• **ASSIGNMENT**: Please transcribe exactly, and only, the lines of the data below between the line holding "monoclinic Mg2MnNb2O8 (magnesium" and the line holding "tetragonal Ba2NbO4 (barium", inclusive.

• **DATA UNDER STUDY**:
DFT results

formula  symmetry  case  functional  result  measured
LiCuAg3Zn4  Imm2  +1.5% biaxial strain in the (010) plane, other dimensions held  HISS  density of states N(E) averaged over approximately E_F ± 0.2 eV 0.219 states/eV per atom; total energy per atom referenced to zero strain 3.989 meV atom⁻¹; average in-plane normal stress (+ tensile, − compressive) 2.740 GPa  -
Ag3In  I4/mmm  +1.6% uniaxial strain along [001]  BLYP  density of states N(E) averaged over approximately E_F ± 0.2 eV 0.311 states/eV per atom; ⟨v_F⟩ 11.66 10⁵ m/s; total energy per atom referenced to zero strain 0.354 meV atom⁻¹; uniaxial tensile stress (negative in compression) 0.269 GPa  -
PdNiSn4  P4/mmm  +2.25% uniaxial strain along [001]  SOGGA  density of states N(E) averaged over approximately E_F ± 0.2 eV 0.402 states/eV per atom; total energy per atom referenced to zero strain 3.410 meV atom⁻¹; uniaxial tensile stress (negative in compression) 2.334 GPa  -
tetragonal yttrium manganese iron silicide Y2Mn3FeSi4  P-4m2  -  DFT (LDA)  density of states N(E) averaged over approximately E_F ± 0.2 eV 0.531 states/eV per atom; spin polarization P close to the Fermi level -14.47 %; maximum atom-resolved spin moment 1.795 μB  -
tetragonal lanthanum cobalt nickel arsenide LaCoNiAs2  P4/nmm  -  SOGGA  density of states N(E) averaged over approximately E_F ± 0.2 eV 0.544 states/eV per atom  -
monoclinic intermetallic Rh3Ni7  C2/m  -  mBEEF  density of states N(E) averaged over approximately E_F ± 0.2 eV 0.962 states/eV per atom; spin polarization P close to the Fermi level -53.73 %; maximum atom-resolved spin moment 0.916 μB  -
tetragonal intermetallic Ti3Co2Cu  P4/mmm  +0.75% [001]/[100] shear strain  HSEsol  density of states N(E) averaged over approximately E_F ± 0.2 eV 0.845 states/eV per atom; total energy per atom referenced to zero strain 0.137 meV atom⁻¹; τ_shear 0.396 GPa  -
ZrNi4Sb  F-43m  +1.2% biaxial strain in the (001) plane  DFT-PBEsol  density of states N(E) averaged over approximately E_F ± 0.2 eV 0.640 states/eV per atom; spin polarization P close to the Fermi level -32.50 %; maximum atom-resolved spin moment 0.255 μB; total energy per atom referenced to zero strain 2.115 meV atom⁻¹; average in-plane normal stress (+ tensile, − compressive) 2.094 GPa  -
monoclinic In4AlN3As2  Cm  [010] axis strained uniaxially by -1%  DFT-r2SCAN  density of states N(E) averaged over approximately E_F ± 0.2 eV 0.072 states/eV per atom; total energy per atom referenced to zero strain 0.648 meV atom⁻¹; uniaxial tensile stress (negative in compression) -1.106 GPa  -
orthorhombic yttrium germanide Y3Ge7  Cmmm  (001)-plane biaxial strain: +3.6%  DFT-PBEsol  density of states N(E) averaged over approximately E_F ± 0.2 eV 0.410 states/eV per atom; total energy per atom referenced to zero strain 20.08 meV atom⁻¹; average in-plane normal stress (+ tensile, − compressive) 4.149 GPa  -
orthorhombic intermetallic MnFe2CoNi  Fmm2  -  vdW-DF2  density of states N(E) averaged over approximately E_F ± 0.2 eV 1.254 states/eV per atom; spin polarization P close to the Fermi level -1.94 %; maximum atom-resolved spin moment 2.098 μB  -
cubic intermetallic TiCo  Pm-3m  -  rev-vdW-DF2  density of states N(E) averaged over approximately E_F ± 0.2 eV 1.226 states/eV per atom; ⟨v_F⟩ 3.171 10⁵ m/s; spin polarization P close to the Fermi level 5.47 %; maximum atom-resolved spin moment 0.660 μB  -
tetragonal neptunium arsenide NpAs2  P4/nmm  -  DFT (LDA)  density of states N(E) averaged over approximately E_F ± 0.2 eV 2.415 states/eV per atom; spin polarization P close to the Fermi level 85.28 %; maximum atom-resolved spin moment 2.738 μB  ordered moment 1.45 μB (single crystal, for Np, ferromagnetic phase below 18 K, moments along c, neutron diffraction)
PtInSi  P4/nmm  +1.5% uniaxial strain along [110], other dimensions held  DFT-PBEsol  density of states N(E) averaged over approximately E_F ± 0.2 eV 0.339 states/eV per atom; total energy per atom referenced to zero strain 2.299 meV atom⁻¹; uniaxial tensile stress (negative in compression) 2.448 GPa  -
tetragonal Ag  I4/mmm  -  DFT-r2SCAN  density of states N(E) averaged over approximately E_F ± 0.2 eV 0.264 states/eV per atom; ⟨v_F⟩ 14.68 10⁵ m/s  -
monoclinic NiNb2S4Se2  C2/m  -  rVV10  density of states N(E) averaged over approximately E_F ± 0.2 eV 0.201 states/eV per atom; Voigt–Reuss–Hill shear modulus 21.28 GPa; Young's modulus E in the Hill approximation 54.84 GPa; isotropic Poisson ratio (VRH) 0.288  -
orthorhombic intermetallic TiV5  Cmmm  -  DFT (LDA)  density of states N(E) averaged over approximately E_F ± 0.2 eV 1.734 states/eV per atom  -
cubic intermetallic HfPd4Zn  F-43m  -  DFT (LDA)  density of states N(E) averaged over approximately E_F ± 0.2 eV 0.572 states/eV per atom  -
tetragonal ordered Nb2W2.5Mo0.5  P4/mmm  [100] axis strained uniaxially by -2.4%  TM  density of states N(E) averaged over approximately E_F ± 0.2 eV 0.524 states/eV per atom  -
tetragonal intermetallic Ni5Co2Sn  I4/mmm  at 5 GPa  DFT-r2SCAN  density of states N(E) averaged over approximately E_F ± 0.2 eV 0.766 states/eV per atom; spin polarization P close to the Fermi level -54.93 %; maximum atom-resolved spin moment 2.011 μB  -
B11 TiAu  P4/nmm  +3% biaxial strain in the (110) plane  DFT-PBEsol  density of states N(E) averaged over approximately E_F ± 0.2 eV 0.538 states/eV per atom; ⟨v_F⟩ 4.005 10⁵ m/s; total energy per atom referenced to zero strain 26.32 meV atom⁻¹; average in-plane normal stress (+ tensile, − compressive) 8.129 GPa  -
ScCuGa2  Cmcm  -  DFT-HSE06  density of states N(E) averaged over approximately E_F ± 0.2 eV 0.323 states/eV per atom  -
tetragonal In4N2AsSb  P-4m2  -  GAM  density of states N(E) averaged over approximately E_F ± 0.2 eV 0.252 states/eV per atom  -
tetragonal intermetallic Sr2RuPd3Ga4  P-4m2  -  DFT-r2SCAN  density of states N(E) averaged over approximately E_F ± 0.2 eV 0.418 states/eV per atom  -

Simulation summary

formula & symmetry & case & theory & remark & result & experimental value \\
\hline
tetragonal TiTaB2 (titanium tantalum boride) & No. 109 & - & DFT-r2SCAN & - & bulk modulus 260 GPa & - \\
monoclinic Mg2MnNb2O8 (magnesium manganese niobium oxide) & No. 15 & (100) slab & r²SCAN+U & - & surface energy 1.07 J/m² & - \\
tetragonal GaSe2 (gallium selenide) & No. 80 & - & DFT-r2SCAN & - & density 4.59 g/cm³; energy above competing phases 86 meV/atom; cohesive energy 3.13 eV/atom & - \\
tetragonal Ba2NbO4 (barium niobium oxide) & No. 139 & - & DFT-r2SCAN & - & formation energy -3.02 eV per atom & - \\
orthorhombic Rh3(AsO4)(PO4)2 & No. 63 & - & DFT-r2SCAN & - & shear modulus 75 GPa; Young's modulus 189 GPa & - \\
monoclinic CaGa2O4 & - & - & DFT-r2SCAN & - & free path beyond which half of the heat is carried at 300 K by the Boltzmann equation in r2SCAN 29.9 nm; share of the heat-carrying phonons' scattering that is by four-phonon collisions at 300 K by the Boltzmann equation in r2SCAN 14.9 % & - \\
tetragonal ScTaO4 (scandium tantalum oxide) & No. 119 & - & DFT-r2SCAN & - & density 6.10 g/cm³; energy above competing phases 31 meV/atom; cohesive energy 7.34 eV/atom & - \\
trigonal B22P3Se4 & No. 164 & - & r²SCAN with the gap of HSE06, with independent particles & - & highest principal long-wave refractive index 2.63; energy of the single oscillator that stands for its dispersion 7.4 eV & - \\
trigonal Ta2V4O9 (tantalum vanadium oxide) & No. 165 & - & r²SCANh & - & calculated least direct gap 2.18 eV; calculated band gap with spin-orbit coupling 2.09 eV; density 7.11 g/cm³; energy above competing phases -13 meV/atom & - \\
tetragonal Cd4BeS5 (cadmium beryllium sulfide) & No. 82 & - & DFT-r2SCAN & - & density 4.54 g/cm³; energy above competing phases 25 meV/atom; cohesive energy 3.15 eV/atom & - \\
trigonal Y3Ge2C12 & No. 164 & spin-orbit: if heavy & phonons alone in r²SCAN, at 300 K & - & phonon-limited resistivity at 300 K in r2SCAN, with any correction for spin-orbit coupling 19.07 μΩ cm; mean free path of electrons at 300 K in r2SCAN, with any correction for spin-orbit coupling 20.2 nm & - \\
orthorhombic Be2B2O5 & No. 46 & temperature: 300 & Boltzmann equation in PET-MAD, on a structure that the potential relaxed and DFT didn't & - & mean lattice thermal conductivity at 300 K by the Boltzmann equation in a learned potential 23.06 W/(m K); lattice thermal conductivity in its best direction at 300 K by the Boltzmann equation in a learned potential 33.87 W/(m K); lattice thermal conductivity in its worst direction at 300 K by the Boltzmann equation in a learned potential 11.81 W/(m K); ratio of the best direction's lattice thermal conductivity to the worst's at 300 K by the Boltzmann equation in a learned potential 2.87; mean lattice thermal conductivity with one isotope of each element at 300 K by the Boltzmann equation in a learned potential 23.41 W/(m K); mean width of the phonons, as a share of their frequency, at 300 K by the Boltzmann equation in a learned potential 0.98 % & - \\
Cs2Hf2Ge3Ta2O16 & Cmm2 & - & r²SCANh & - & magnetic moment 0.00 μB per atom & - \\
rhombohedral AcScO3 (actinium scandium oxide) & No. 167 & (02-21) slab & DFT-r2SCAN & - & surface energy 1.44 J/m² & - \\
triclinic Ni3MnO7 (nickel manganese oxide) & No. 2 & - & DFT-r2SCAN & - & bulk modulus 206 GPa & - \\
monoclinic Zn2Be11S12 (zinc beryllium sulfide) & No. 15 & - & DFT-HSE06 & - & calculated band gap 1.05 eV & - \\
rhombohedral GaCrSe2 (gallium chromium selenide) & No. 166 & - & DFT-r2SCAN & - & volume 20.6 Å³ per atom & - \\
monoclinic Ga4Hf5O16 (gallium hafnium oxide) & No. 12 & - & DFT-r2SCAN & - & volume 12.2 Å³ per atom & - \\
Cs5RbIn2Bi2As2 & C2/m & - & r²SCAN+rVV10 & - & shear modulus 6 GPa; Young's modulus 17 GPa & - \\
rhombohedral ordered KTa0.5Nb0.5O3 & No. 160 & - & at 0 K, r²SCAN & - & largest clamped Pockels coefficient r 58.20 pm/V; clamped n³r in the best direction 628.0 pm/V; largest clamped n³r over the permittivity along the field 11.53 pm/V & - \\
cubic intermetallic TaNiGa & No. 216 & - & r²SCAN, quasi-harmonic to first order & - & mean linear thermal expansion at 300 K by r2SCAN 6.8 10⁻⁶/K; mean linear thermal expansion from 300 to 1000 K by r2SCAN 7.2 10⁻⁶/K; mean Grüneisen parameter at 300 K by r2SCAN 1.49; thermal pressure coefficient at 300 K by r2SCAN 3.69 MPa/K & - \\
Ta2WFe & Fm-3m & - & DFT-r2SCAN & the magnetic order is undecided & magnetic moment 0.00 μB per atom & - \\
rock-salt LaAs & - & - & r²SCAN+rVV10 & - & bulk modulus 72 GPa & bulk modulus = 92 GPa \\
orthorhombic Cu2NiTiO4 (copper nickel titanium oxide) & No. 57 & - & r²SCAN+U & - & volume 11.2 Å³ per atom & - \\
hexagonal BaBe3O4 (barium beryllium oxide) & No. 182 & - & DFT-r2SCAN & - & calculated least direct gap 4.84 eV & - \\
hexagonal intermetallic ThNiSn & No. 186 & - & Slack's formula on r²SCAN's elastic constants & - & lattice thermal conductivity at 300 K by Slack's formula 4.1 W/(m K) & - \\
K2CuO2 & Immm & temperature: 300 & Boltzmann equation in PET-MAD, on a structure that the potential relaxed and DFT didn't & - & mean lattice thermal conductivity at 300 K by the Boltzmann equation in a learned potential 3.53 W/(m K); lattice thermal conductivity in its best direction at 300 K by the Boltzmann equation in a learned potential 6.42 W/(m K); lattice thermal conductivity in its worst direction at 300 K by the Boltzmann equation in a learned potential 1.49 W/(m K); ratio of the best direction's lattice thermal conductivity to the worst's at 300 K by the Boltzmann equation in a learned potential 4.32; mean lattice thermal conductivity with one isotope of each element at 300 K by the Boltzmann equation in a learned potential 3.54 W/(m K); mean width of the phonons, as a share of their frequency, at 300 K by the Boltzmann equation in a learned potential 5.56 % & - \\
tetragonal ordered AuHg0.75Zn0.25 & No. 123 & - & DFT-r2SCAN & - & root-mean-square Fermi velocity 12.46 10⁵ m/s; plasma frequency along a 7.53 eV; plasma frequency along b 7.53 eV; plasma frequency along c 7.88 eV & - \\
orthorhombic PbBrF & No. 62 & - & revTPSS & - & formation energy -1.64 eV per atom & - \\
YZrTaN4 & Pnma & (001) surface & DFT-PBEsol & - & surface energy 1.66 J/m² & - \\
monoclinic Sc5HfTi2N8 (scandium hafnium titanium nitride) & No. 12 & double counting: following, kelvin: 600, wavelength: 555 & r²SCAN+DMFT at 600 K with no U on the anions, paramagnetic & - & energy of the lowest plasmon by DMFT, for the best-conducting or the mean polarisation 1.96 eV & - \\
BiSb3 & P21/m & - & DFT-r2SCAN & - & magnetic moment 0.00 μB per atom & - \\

• **OUTPUT**:
monoclinic Mg2MnNb2O8 (magnesium manganese niobium oxide) & No. 15 & (100) slab & r²SCAN+U & - & surface energy 1.07 J/m² & - \\
tetragonal GaSe2 (gallium selenide) & No. 80 & - & DFT-r2SCAN & - & density 4.59 g/cm³; energy above competing phases 86 meV/atom; cohesive energy 3.13 eV/atom & - \\
tetragonal Ba2NbO4 (barium niobium oxide) & No. 139 & - & DFT-r2SCAN & - & formation energy -3.02 eV per atom & - \\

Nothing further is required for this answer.